**Exercise:**
Your answer should repeat every line of the records below in which the word "CaHfO" appears.

Saved entries:
Si -1.266 4.835 1.123
Si 8.334 4.811 1.099
Si 3.514 4.85 1.13
Nb -3.581 6.221 1.105
Nb 5.98 6.219 1.104
Si 8.442 7.607 1.104
Si -1.148 7.695 1.122
Si 3.667 7.672 1.106
Si 5.932 8.949 1.099
Si -3.661 8.958 1.107
Nb 8.365 10.307 1.107
Nb -1.212 10.41 1.113
Nb 3.596 10.393 1.101
Si 5.993 11.736 1.101
Si -3.528 11.786 1.107
Si 1.259 11.835 1.105
Nb 1.224 6.451 1.16
Si 1.142 9.119 1.186
Si 1.197 2.496 1.735
Nb 2.376 0.016 3.293
Nb 7.186 0.013 3.3
Si 4.798 1.311 3.298
Si 9.586 1.328 3.301
Si 7.193 2.842 3.298
Si 11.989 2.85 3.296
Nb 0.028 4.159 3.295
Nb 4.798 4.163 3.298
Nb 9.596 4.155 3.292
Si -2.393 5.478 3.309
Si 2.387 5.494 3.304
Si 7.198 5.473 3.293
Si -0.022 7.02 3.336
Si 4.797 6.992 3.307
Si 9.591 6.985 3.298
Nb -2.407 8.318 3.307
Nb 2.394 8.315 3.311
Nb 7.19 8.294 3.296
Si -4.795 9.621 3.305
Si 4.79 9.616 3.298
Si -0.031 9.657 3.332
Si 7.187 11.106 3.302
Si -2.413 11.151 3.302
Si 2.39 11.152 3.303
Nb 4.794 12.451 3.299
Si -0.077 1.238 3.421
Si 2.567 2.874 3.514
Si 13.197 0.641 5.546
Si 3.649 0.656 5.501
Si 8.446 0.667 5.493
Nb 1.199 2.065 5.531
Nb 5.996 2.08 5.494
Nb 10.791 2.08 5.49
Si -1.248 3.492 5.493
Si 8.34 3.493 5.488
Si 1.259 4.81 5.5
Si 6.066 4.819 5.494
Si 10.848 4.809 5.495
Nb -1.195 6.226 5.496
Nb 3.596 6.235 5.497
Nb 8.394 6.227 5.49
Si -3.654 7.646 5.495
Si 5.937 7.645 5.492
Si 1.144 7.655 5.503
Si -1.15 8.966 5.505
Si 3.652 8.968 5.498
Si 8.445 8.959 5.493
Nb -3.6 10.383 5.492
Nb 1.192 10.39 5.5
Nb 5.987 10.378 5.497
Si -6.051 11.791 5.495
Si -1.259 11.801 5.497
Si 3.531 11.798 5.494
Si 3.608 3.54 5.584
Si 1.136 0.652 7.696
Si 5.934 0.663 7.686
Si 10.724 0.663 7.688
Nb -1.197 2.08 7.694
Nb 3.597 2.074 7.697
Nb 8.39 2.08 7.685
Si 1.258 3.5 7.692
Si 6.06 3.496 7.69
Si 10.847 3.493 7.686
Si -1.255 4.81 7.687
Si 3.536 4.837 7.715
Si 8.336 4.812 7.684
Nb -3.592 6.229 7.684
Nb 1.2 6.231 7.687
Nb 5.995 6.23 7.686
Si -1.141 7.645 7.688
Si 8.447 7.643 7.684
Si 3.656 7.651 7.687
Si -3.655 8.963 7.686
Si 1.14 8.967 7.688
Si 5.934 8.961 7.686
Nb -1.201 10.382 7.687
Nb 3.595 10.381 7.687
Nb 8.386 10.375 7.687
Si -3.538 11.794 7.689
Si 1.256 11.802 7.687
Si 6.05 11.784 7.702
Nb 7.191 0.002 9.879
Nb 11.982 0 9.879
Si -0.001 1.316 9.88
Si 4.797 1.314 9.88
Si 9.586 1.319 9.879
Si 2.391 2.831 9.872
Si 7.195 2.834 9.88
Si 11.982 2.835 9.881
Nb 0 4.151 9.877
Nb 4.798 4.151 9.877
Nb 9.588 4.151 9.877
Si -2.398 5.467 9.874
Si 2.391 5.472 9.883
Si 7.195 5.468 9.875
Si -0.001 6.987 9.875
Si 4.797 6.988 9.875
Si 9.586 6.983 9.876
Nb -2.399 8.303 9.876
Nb 2.397 8.305 9.876
Nb 7.191 8.301 9.876
Si -4.794 9.617 9.877
Si 0.002 9.624 9.873
Si 4.793 9.619 9.877
Si -2.397 11.137 9.878
Si 2.396 11.139 9.878
Si 7.192 11.132 9.882
Nb -4.793 12.451 9.879
Si 3.536 3.465 12.04
Si 3.656 0.651 12.068
Si 8.447 0.659 12.071
Si 13.24 0.658 12.067
Nb 1.2 2.071 12.068
Nb 5.995 2.073 12.069
Nb 10.788 2.074 12.071
Si -1.255 3.492 12.068
Si 8.336 3.49 12.071
Si 1.258 4.802 12.063
Si 6.06 4.806 12.065
Si 10.847 4.809 12.069
Nb -1.197 6.222 12.061
Nb 3.597 6.228 12.058
Nb 8.39 6.223 12.07
Si -3.656 7.64 12.067
Si 5.934 7.64 12.069
Si 1.136 7.65 12.059
Si -1.14 8.973 12.053
Si 3.652 8.962 12.066
Si 8.447 8.954 12.068
Nb -3.595 10.375 12.068
Nb 1.196 10.381 12.068
Nb 5.989 10.374 12.068
Si -6.051 11.789 12.067
Si -1.256 11.796 12.069
Si 3.535 11.793 12.069
Si 3.608 4.763 14.171
Nb 1.199 6.237 14.224
Si -1.184 7.662 14.209
Si 6.04 11.79 14.25
Si 1.144 0.647 14.252
Si 5.937 0.658 14.262
Si 10.726 0.657 14.259
Nb -1.195 2.077 14.259
Nb 3.596 2.067 14.258
Nb 8.394 2.075 14.265
Si 1.259 3.493 14.255
Si 6.066 3.484 14.261
Si 10.848 3.494 14.26
Si -1.248 4.811 14.262
Si 8.34 4.809 14.267
Nb -3.589 6.223 14.265
Nb 5.996 6.222 14.261
Si 3.649 7.647 14.254
Si 8.446 7.636 14.262
Si -3.659 8.959 14.261
Si 1.139 8.965 14.26
Si 5.931 8.955 14.258
Nb -1.203 10.378 14.258
Nb 3.59 10.373 14.263
Nb 8.382 10.366 14.255
Si -3.538 11.788 14.257
Si 1.255 11.797 14.262
Si 2.567 5.429 16.241
Si -0.077 7.065 16.334
Si -0.022 1.283 16.419
Si 4.797 1.31 16.448
Si 11.988 2.824 16.446
Si 2.395 11.136 16.45
Si 7.159 11.1 16.423
Nb -4.796 12.441 16.444
Nb 4.783 12.438 16.448
Nb 7.19 0.008 16.459
Si 9.591 1.318 16.457
Si 2.387 2.808 16.451
Si 7.198 2.829 16.462
Nb 0.028 4.143 16.46
Nb 4.798 4.14 16.457
Nb 9.596 4.147 16.463
Si -2.391 5.453 16.459
Si 7.193 5.461 16.457
Si 4.798 6.991 16.457
Si 9.586 6.974 16.454
Nb -2.396 8.305 16.456
Nb 2.376 8.286 16.462
Nb 7.186 8.29 16.455
Si -4.8 9.604 16.452
Si -0.003 9.65 16.453
Si 4.778 9.606 16.453
Si -2.4 11.14 16.457
Si 1.197 5.807 18.02
Si 3.667 0.631 18.649
Si 13.233 0.607 18.633
Nb 1.224 1.852 18.595
Nb 10.799 2.082 18.65
Si -1.266 3.467 18.632
Si 3.514 3.452 18.625
Si 3.662 8.97 18.648
Nb 5.978 10.346 18.642
Nb 1.175 10.45 18.648
Si -6.048 11.637 18.569
Si 3.529 11.798 18.648
Si 8.442 0.696 18.651
Nb 5.98 2.083 18.651
Si 8.334 3.491 18.656
Si 6.048 4.805 18.658
Si 10.85 4.809 18.663
Nb 3.591 6.228 18.655
Nb 8.393 6.215 18.652
Nb -1.212 6.277 18.662
Si -3.651 7.636 18.658
Si 5.934 7.627 18.658
Si 8.449 8.921 18.65
Si -1.197 9.02 18.654
Nb -3.594 10.363 18.654
Si -1.258 11.807 18.656
Si 1.095 7.956 18.797
Relaxed crystal structures

CaHfO (P4/nmm), relaxed in r2SCAN:
{"group": "P4/nmm", "origin": 2, "cell": {"a": 3.44, "c": 8.667}, "sites": [["Ca", "2c", 0.25, 0.25, 0.135], ["Hf", "2c", 0.25, 0.25, 0.6001], ["O", "2c", 0.25, 0.25, 0.8577]]}

CaHfO (P3m1), relaxed in r2SCAN:
{"group": "P3m1", "cell": {"a": 3.311, "c": 137.451}, "sites": [["Hf", "1a", 0, 0, 0], ["Hf", "1b", "1/3", "2/3", 0.0174], ["Hf", "1a", 0, 0, 0.0357], ["Hf", "1b", "1/3", "2/3", 0.0535], ["Hf", "1a", 0, 0, 0.0714], ["Hf", "1b", "1/3", "2/3", 0.0894], ["Hf", "1a", 0, 0, 0.1073], ["Hf", "1b", "1/3", "2/3", 0.1252], ["Hf", "1a", 0, 0, 0.1431], ["Hf", "1b", "1/3", "2/3", 0.161], ["Hf", "1a", 0, 0, 0.1789], ["Hf", "1b", "1/3", "2/3", 0.1968], ["Hf", "1a", 0, 0, 0.2148], ["Hf", "1b", "1/3", "2/3", 0.2327], ["Hf", "1a", 0, 0, 0.2506], ["Hf", "1b", "1/3", "2/3", 0.2685], ["Hf", "1a", 0, 0, 0.2864], ["Hf", "1b", "1/3", "2/3", 0.3044], ["Hf", "1a", 0, 0, 0.3223], ["Hf", "1b", "1/3", "2/3", 0.3402], ["Hf", "1a", 0, 0, 0.3581], ["Hf", "1b", "1/3", "2/3", 0.376], ["Hf", "1a", 0, 0, 0.394], ["Hf", "1b", "1/3", "2/3", 0.4118], ["Hf", "1a", 0, 0, 0.4301], ["Hf", "1b", "1/3", "2/3", 0.4475], ["O", "1c", "2/3", "1/3", 0.4577], ["Ca", "1a", 0, 0, 0.4678], ["O", "1b", "1/3", "2/3", 0.478], ["Ca", "1c", "2/3", "1/3", 0.4882], ["O", "1a", 0, 0, 0.4984], ["Ca", "1b", "1/3", "2/3", 0.5086], ["O", "1c", "2/3", "1/3", 0.5188], ["Ca", "1a", 0, 0, 0.529], ["O", "1b", "1/3", "2/3", 0.5392], ["Ca", "1c", "2/3", "1/3", 0.5494], ["O", "1a", 0, 0, 0.5596], ["Ca", "1b", "1/3", "2/3", 0.5698], ["O", "1c", "2/3", "1/3", 0.58], ["Ca", "1a", 0, 0, 0.5903], ["O", "1b", "1/3", "2/3", 0.6005], ["Ca", "1c", "2/3", "1/3", 0.6107], ["O", "1a", 0, 0, 0.6209], ["Ca", "1b", "1/3", "2/3", 0.6311], ["O", "1c", "2/3", "1/3", 0.6413], ["Ca", "1a", 0, 0, 0.6515], ["O", "1b", "1/3", "2/3", 0.6617], ["Ca", "1c", "2/3", "1/3", 0.6719], ["O", "1a", 0, 0, 0.6821], ["Ca", "1b", "1/3", "2/3", 0.6923], ["O", "1c", "2/3", "1/3", 0.7025], ["Ca", "1a", 0, 0, 0.7127], ["O", "1b", "1/3", "2/3", 0.7229], ["Ca", "1c", "2/3", "1/3", 0.7331], ["O", "1a", 0, 0, 0.7433], ["Ca", "1b", "1/3", "2/3", 0.7535], ["O", "1c", "2/3", "1/3", 0.7637], ["Ca", "1a", 0, 0, 0.7739], ["O", "1b", "1/3", "2/3", 0.7841], ["Ca", "1c", "2/3", "1/3", 0.7943], ["O", "1a", 0, 0, 0.8045], ["Ca", "1b", "1/3", "2/3", 0.8147], ["O", "1c", "2/3", "1/3", 0.8249], ["Ca", "1a", 0, 0, 0.8351], ["O", "1b", "1/3", "2/3", 0.8453], ["Ca", "1c", "2/3", "1/3", 0.8556], ["O", "1a", 0, 0, 0.8658], ["Ca", "1b", "1/3", "2/3", 0.876], ["O", "1c", "2/3", "1/3", 0.8862], ["Ca", "1a", 0, 0, 0.8964], ["O", "1b", "1/3", "2/3", 0.9066], ["Ca", "1c", "2/3", "1/3", 0.9168], ["O", "1a", 0, 0, 0.927], ["Ca", "1b", "1/3", "2/3", 0.9372], ["O", "1c", "2/3", "1/3", 0.9474], ["Ca", "1a", 0, 0, 0.9576], ["O", "1b", "1/3", "2/3", 0.9678], ["Ca", "1c", "2/3", "1/3", 0.9781]]}

CaHfO (Pmmn), relaxed in r2SCAN:
{"group": "Pmmn", "origin": 2, "cell": {"a": 3.294, "b": 4.904, "c": 80.624}, "sites": [["Ca", "2a", 0.25, 0.25, 0.0105], ["Ca", "2a", 0.25, 0.25, 0.0527], ["Ca", "2a", 0.25, 0.25, 0.0949], ["Ca", "2a", 0.25, 0.25, 0.1371], ["Ca", "2a", 0.25, 0.25, 0.1793], ["Ca", "2a", 0.25, 0.25, 0.2214], ["Ca", "2a", 0.25, 0.25, 0.2631], ["Ca", "2a", 0.25, 0.25, 0.7573], ["Ca", "2a", 0.25, 0.25, 0.7996], ["Ca", "2a", 0.25, 0.25, 0.8418], ["Ca", "2a", 0.25, 0.25, 0.884], ["Ca", "2a", 0.25, 0.25, 0.9262], ["Ca", "2a", 0.25, 0.25, 0.9684], ["Hf", "2a", 0.25, 0.25, 0.3014], ["Hf", "2a", 0.25, 0.25, 0.3684], ["Hf", "2a", 0.25, 0.25, 0.4369], ["Hf", "2a", 0.25, 0.25, 0.5055], ["Hf", "2a", 0.25, 0.25, 0.574], ["Hf", "2a", 0.25, 0.25, 0.6431], ["Hf", "2a", 0.25, 0.25, 0.714], ["Hf", "2b", 0.25, 0.75, 0.3217], ["Hf", "2b", 0.25, 0.75, 0.3915], ["Hf", "2b", 0.25, 0.75, 0.4602], ["Hf", "2b", 0.25, 0.75, 0.5289], ["Hf", "2b", 0.25, 0.75, 0.5973], ["Hf", "2b", 0.25, 0.75, 0.6656], ["O", "2b", 0.25, 0.75, 0.0105], ["O", "2b", 0.25, 0.75, 0.0527], ["O", "2b", 0.25, 0.75, 0.0949], ["O", "2b", 0.25, 0.75, 0.1371], ["O", "2b", 0.25, 0.75, 0.1793], ["O", "2b", 0.25, 0.75, 0.2216], ["O", "2b", 0.25, 0.75, 0.2641], ["O", "2b", 0.25, 0.75, 0.7576], ["O", "2b", 0.25, 0.75, 0.7997], ["O", "2b", 0.25, 0.75, 0.8418], ["O", "2b", 0.25, 0.75, 0.884], ["O", "2b", 0.25, 0.75, 0.9262], ["O", "2b", 0.25, 0.75, 0.9684]]}

CaHfO (Cm), relaxed in r2SCAN:
{"group": "Cm", "cell": {"a": 11.318, "b": 3.331, "c": 69.178, "beta": 90.22}, "sites": [["Hf", "2a", 0, 0, 0], ["Hf", "2a", 0.3918, 0, 0.0359], ["Hf", "2a", 0.7753, 0, 0.0711], ["Hf", "2a", 0.1606, 0, 0.1059], ["Hf", "2a", 0.5461, 0, 0.1407], ["Hf", "2a", 0.9321, 0, 0.1755], ["Hf", "2a", 0.3183, 0, 0.2102], ["Hf", "2a", 0.7044, 0, 0.245], ["Hf", "2a", 0.0903, 0, 0.2797], ["Hf", "2a", 0.4765, 0, 0.3143], ["Hf", "2a", 0.863, 0, 0.3488], ["Hf", "2a", 0.2517, 0, 0.3822], ["Hf", "2a", 0.6585, 0, 0.4138], ["Hf", "2a", 0.7139, 0, 0.0116], ["Hf", "2a", 0.1143, 0, 0.0438], ["Hf", "2a", 0.5012, 0, 0.0782], ["Hf", "2a", 0.8879, 0, 0.1127], ["Hf", "2a", 0.2739, 0, 0.1474], ["Hf", "2a", 0.6601, 0, 0.1822], ["Hf", "2a", 0.0463, 0, 0.2169], ["Hf", "2a", 0.4323, 0, 0.2516], ["Hf", "2a", 0.8178, 0, 0.2864], ["Hf", "2a", 0.2032, 0, 0.3213], ["Hf", "2a", 0.5885, 0, 0.3562], ["Hf", "2a", -0.0227, 0, 0.3924], ["Hf", "2a", 0.3856, 0, 0.4286], ["O", "2a", 0.7621, 0, 0.4414], ["O", "2a", 0.4693, 0, 0.4612], ["O", "2a", 0.2009, 0, 0.483], ["O", "2a", 0.9305, 0, 0.5039], ["O", "2a", 0.6573, 0, 0.5248], ["O", "2a", 0.385, 0, 0.5458], ["O", "2a", 0.1127, 0, 0.5668], ["O", "2a", 0.8403, 0, 0.5877], ["O", "2a", 0.5679, 0, 0.6087], ["O", "2a", 0.2956, 0, 0.6296], ["O", "2a", 0.0232, 0, 0.6506], ["O", "2a", 0.7509, 0, 0.6715], ["O", "2a", 0.4785, 0, 0.6925], ["O", "2a", 0.2062, 0, 0.7135], ["O", "2a", 0.9338, 0, 0.7344], ["O", "2a", 0.6614, 0, 0.7554], ["O", "2a", 0.3891, 0, 0.7763], ["O", "2a", 0.1167, 0, 0.7973], ["O", "2a", 0.8444, 0, 0.8183], ["O", "2a", 0.572, 0, 0.8392], ["O", "2a", 0.2997, 0, 0.8602], ["O", "2a", 0.0272, 0, 0.8812], ["O", "2a", 0.7551, 0, 0.902], ["O", "2a", 0.4823, 0, 0.9232], ["O", "2a", 0.2113, 0, 0.9438], ["O", "2a", 0.9399, 0, 0.9652], ["Ca", "2a", 0.1118, 0, 0.4522], ["Ca", "2a", 0.8404, 0, 0.4723], ["Ca", "2a", 0.5658, 0, 0.4936], ["Ca", "2a", 0.2936, 0, 0.5143], ["Ca", "2a", 1.0212, 0, 0.5353], ["Ca", "2a", 0.7489, 0, 0.5562], ["Ca", "2a", 0.4765, 0, 0.5772], ["Ca", "2a", 0.2041, 0, 0.5982], ["Ca", "2a", 0.9318, 0, 0.6191], ["Ca", "2a", 0.6594, 0, 0.6401], ["Ca", "2a", 0.387, 0, 0.6611], ["Ca", "2a", 0.1147, 0, 0.682], ["Ca", "2a", 0.8423, 0, 0.703], ["Ca", "2a", 0.57, 0, 0.7239], ["Ca", "2a", 0.2976, 0, 0.7449], ["Ca", "2a", 0.0252, 0, 0.7658], ["Ca", "2a", 0.7529, 0, 0.7868], ["Ca", "2a", 0.4805, 0, 0.8078], ["Ca", "2a", 0.2081, 0, 0.8287], ["Ca", "2a", 0.9358, 0, 0.8497], ["Ca", "2a", 0.6634, 0, 0.8707], ["Ca", "2a", 0.3912, 0, 0.8915], ["Ca", "2a", 0.1185, 0, 0.9128], ["Ca", "2a", 0.8469, 0, 0.933], ["Ca", "2a", 0.5725, 0, 0.9554], ["Ca", "2a", 0.307, 0, 0.9737]]}

CaHfO (P-3m1), relaxed in r2SCAN:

**Exercise solution:**
CaHfO (P4/nmm), relaxed in r2SCAN:
CaHfO (P3m1), relaxed in r2SCAN:
CaHfO (Pmmn), relaxed in r2SCAN:
CaHfO (Cm), relaxed in r2SCAN:
CaHfO (P-3m1), relaxed in r2SCAN:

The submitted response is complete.